*What this task involves*:
Take the entries below and print only the lines from the one with "FeRh3Ta2; Cmmm, no. 65; ML-DFT (r2SCAN); 13.2" through the one with "# Estimates from", exactly as they stand, both ends included.

*Supplied data*:
'''
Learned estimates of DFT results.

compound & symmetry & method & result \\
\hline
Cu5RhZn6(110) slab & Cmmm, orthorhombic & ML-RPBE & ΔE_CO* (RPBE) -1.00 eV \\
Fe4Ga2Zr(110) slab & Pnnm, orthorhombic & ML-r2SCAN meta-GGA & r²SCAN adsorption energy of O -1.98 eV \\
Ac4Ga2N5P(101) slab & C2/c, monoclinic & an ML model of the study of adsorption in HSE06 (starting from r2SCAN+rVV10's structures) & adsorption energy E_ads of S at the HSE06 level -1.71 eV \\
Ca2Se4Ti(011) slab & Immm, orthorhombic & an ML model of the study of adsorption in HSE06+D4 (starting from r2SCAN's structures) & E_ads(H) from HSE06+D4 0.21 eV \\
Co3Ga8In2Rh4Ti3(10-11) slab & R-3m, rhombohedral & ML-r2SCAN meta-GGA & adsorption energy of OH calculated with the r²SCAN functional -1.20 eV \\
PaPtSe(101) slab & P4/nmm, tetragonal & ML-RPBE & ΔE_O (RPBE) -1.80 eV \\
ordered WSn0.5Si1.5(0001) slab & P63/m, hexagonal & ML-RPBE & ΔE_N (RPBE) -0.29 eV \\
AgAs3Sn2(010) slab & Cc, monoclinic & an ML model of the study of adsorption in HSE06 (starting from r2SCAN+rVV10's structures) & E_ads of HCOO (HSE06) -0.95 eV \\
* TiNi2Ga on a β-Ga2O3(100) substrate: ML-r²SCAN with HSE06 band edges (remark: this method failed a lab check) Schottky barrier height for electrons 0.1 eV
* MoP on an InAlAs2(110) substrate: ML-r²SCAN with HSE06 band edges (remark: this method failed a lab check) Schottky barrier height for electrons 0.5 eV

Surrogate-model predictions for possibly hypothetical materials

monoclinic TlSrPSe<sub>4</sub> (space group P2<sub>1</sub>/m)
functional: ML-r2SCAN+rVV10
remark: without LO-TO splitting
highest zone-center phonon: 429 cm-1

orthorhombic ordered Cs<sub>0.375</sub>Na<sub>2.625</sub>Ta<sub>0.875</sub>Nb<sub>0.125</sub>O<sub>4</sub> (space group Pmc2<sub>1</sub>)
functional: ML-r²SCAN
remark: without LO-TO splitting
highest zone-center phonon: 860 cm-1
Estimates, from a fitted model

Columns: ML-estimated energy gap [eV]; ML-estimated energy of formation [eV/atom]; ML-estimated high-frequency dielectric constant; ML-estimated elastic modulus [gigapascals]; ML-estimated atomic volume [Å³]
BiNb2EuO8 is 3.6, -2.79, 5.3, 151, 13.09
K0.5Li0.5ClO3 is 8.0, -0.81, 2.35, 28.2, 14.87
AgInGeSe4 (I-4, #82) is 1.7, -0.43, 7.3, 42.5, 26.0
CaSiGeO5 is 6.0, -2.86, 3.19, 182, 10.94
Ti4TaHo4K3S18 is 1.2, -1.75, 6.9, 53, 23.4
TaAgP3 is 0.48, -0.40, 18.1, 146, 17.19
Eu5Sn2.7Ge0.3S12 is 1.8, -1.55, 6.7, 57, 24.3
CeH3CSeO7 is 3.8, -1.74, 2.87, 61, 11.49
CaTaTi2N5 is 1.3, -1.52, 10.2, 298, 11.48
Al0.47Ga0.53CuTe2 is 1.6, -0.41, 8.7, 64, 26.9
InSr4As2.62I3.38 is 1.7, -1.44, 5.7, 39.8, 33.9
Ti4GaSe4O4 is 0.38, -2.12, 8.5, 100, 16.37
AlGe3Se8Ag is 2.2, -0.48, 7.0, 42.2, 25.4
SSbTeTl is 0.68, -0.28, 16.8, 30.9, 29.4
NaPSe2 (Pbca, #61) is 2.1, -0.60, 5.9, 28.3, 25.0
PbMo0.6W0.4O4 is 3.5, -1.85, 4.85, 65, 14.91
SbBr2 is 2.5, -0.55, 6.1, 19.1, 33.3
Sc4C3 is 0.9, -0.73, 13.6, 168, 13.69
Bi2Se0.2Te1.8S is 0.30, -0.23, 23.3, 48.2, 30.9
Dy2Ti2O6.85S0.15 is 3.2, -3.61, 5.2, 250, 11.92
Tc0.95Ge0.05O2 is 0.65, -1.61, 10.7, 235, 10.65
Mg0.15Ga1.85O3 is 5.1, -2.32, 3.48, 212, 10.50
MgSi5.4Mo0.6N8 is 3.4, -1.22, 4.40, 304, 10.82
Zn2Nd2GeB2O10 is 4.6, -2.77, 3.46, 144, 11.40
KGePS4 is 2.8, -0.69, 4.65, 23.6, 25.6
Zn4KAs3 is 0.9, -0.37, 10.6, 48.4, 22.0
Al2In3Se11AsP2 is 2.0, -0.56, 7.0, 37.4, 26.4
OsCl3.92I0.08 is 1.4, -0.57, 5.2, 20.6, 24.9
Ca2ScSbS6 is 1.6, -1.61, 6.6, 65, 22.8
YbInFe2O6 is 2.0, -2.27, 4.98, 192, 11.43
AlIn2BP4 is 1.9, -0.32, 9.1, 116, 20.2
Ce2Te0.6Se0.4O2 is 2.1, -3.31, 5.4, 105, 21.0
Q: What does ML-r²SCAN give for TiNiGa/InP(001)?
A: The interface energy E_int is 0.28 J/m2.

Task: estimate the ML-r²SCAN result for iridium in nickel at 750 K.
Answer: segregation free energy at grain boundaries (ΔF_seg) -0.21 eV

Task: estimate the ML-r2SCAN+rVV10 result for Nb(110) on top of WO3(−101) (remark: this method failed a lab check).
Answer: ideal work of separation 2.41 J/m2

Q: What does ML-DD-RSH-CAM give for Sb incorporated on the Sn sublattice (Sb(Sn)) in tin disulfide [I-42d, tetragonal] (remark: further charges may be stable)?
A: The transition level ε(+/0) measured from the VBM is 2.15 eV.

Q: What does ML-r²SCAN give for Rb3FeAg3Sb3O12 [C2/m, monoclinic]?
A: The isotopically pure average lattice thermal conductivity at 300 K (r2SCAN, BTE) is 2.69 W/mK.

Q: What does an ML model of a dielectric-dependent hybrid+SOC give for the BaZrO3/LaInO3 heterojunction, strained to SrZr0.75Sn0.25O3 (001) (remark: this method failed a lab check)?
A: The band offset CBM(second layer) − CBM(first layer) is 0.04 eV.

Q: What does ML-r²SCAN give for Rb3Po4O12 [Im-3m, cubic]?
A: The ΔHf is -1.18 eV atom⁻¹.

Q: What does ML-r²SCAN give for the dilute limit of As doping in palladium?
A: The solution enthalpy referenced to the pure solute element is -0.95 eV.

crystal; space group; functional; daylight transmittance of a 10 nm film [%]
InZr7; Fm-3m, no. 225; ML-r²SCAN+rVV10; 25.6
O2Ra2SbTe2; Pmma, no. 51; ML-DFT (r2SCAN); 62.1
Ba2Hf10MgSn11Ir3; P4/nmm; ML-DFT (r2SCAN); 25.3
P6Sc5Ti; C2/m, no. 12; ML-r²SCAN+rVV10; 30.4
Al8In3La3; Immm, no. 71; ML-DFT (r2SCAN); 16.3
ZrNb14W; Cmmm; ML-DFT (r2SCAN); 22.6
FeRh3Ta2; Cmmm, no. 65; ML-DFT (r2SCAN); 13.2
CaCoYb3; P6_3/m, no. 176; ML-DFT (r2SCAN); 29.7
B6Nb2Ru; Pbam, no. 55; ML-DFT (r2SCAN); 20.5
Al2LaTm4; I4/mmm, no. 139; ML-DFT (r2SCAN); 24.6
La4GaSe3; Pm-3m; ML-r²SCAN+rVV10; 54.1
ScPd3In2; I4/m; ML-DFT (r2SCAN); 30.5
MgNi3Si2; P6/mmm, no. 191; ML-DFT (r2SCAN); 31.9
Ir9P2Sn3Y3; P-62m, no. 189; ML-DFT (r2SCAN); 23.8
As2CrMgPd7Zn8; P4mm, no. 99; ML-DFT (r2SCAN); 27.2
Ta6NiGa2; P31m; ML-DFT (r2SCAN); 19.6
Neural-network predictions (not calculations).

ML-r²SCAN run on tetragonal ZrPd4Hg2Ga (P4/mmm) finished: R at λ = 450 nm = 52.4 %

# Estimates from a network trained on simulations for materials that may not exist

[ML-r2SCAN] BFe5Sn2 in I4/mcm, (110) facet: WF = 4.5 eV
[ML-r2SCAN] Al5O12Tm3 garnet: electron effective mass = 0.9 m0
'''
*Task answer*:
FeRh3Ta2; Cmmm, no. 65; ML-DFT (r2SCAN); 13.2
CaCoYb3; P6_3/m, no. 176; ML-DFT (r2SCAN); 29.7
B6Nb2Ru; Pbam, no. 55; ML-DFT (r2SCAN); 20.5
Al2LaTm4; I4/mmm, no. 139; ML-DFT (r2SCAN); 24.6
La4GaSe3; Pm-3m; ML-r²SCAN+rVV10; 54.1
ScPd3In2; I4/m; ML-DFT (r2SCAN); 30.5
MgNi3Si2; P6/mmm, no. 191; ML-DFT (r2SCAN); 31.9
Ir9P2Sn3Y3; P-62m, no. 189; ML-DFT (r2SCAN); 23.8
As2CrMgPd7Zn8; P4mm, no. 99; ML-DFT (r2SCAN); 27.2
Ta6NiGa2; P31m; ML-DFT (r2SCAN); 19.6
Neural-network predictions (not calculations).

ML-r²SCAN run on tetragonal ZrPd4Hg2Ga (P4/mmm) finished: R at λ = 450 nm = 52.4 %

# Estimates from a network trained on simulations for materials that may not exist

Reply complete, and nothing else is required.